EXERCISE OBJECTIVE: Below is a listing. Set down exactly the lines from the one containing "formula; symmetry; case;" through the one containing "Heusler Pd2LiGe; Fm-3m;", both ends included, and leave out the rest.

[[ GIVEN INFORMATION open ]]

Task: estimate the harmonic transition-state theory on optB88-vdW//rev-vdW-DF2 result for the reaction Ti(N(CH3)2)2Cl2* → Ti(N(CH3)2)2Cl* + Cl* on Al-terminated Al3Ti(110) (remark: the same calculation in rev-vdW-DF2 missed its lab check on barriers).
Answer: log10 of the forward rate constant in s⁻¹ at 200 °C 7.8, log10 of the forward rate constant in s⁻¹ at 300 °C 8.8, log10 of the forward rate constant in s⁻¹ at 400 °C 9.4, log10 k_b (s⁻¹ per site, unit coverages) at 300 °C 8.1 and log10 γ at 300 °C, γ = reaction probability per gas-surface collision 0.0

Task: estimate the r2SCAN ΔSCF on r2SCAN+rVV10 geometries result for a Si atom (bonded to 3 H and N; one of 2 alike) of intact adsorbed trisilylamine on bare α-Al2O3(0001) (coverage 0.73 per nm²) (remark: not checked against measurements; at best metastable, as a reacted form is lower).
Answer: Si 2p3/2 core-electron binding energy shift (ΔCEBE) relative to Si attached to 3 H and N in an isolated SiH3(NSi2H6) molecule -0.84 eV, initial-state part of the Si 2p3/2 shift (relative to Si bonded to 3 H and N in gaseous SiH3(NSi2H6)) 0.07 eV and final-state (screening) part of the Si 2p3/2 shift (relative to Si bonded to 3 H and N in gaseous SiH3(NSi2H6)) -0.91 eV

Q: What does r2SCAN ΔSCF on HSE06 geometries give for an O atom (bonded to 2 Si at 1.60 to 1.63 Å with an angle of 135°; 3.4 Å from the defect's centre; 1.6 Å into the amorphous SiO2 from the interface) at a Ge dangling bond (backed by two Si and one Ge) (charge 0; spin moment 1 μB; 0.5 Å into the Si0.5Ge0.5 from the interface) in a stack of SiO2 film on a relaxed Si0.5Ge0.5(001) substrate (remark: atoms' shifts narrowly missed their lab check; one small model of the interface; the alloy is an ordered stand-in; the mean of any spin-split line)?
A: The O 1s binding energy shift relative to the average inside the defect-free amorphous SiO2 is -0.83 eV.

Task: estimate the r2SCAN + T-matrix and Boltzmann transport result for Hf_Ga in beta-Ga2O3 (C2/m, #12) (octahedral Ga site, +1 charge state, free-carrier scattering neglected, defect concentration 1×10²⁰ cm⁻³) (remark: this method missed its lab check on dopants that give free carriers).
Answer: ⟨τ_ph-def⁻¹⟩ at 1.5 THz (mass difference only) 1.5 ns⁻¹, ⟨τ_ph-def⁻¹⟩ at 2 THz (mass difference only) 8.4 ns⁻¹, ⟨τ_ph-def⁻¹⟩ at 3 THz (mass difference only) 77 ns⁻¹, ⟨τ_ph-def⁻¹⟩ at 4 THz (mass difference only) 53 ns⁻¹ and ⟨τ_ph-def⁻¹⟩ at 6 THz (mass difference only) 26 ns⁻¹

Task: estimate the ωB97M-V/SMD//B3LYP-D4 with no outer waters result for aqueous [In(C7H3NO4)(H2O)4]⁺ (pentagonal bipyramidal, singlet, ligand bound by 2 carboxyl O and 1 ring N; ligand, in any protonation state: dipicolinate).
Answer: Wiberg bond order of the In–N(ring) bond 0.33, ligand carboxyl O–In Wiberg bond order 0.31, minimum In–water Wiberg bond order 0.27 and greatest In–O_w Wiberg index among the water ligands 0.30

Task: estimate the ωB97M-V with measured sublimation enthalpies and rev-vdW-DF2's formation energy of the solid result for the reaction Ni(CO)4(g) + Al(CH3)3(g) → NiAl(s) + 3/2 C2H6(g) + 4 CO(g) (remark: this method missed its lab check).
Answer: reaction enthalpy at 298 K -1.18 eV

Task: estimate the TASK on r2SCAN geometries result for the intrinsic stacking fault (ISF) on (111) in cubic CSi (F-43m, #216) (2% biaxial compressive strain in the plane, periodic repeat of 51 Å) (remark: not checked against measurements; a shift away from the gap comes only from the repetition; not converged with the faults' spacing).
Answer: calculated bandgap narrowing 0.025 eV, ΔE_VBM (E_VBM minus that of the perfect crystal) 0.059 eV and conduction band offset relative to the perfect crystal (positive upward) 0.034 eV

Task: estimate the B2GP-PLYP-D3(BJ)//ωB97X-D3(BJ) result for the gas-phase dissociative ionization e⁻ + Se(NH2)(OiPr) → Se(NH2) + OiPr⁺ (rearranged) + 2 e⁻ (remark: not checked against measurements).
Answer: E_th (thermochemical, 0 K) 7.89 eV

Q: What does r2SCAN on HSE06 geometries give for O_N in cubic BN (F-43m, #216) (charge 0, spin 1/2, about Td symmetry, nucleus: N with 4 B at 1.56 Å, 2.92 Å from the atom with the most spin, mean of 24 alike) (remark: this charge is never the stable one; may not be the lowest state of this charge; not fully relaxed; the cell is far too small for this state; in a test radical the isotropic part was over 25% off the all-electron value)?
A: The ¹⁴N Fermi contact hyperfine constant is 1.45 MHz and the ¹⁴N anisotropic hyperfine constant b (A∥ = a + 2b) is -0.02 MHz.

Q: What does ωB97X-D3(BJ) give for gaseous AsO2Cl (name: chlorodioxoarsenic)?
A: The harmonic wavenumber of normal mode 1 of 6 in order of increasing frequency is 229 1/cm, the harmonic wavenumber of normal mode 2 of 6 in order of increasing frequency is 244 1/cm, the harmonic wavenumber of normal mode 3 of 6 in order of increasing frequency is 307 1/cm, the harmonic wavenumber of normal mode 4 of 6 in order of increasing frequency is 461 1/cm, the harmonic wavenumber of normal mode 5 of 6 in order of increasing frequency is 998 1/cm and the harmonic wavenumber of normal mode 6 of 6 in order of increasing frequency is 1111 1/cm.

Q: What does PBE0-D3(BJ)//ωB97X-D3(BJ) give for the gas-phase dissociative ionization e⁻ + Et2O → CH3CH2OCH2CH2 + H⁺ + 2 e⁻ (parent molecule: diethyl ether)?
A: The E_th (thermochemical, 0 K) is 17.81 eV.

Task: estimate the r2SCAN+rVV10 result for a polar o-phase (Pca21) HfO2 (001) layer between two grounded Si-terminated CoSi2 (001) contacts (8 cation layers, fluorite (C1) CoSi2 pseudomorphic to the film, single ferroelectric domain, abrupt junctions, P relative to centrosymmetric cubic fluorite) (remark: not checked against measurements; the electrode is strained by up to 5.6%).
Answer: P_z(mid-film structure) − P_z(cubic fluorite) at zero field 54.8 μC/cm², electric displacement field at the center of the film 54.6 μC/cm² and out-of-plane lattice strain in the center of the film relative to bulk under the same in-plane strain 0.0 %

[[ GIVEN INFORMATION closed ]]
[[ GIVEN INFORMATION open ]]

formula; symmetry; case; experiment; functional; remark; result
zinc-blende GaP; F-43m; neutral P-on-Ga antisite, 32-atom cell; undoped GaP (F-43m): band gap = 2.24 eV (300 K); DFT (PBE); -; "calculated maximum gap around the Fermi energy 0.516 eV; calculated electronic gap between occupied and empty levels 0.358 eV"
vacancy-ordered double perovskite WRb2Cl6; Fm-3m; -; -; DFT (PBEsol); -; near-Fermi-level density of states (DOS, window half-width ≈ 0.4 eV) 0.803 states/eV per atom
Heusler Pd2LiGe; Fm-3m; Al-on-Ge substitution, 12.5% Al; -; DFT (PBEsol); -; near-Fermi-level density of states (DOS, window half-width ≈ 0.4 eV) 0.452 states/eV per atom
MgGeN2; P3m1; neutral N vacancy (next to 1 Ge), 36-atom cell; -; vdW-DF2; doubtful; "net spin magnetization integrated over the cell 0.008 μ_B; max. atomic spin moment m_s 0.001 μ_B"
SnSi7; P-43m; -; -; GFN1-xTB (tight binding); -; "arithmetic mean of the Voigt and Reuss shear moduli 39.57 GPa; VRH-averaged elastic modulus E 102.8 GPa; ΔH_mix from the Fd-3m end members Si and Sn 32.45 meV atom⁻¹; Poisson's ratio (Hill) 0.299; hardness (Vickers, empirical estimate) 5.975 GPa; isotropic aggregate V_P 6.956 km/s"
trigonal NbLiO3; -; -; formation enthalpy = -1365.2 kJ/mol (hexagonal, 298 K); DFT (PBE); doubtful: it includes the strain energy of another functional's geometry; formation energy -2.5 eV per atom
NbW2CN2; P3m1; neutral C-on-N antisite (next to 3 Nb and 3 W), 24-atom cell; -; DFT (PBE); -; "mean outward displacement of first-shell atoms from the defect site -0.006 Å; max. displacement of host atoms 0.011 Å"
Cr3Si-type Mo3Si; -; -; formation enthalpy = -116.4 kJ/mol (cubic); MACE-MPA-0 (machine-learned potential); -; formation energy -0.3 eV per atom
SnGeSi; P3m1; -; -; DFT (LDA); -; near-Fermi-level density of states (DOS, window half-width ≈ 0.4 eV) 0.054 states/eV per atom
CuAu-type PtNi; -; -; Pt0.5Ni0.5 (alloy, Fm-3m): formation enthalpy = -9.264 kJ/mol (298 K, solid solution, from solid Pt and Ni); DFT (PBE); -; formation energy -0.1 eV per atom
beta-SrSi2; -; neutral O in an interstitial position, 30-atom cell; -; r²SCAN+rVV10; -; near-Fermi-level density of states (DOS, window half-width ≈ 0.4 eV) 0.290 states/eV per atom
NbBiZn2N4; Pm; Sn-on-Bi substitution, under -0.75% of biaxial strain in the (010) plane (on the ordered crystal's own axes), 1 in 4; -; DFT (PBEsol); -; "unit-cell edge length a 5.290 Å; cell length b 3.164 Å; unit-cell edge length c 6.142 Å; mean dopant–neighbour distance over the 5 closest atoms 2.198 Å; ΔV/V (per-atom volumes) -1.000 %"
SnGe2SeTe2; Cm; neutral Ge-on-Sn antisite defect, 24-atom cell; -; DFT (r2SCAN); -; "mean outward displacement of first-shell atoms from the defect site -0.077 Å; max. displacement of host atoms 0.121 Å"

[[ GIVEN INFORMATION closed ]]

TASK ANSWER:
formula; symmetry; case; experiment; functional; remark; result
zinc-blende GaP; F-43m; neutral P-on-Ga antisite, 32-atom cell; undoped GaP (F-43m): band gap = 2.24 eV (300 K); DFT (PBE); -; "calculated maximum gap around the Fermi energy 0.516 eV; calculated electronic gap between occupied and empty levels 0.358 eV"
vacancy-ordered double perovskite WRb2Cl6; Fm-3m; -; -; DFT (PBEsol); -; near-Fermi-level density of states (DOS, window half-width ≈ 0.4 eV) 0.803 states/eV per atom
Heusler Pd2LiGe; Fm-3m; Al-on-Ge substitution, 12.5% Al; -; DFT (PBEsol); -; near-Fermi-level density of states (DOS, window half-width ≈ 0.4 eV) 0.452 states/eV per atom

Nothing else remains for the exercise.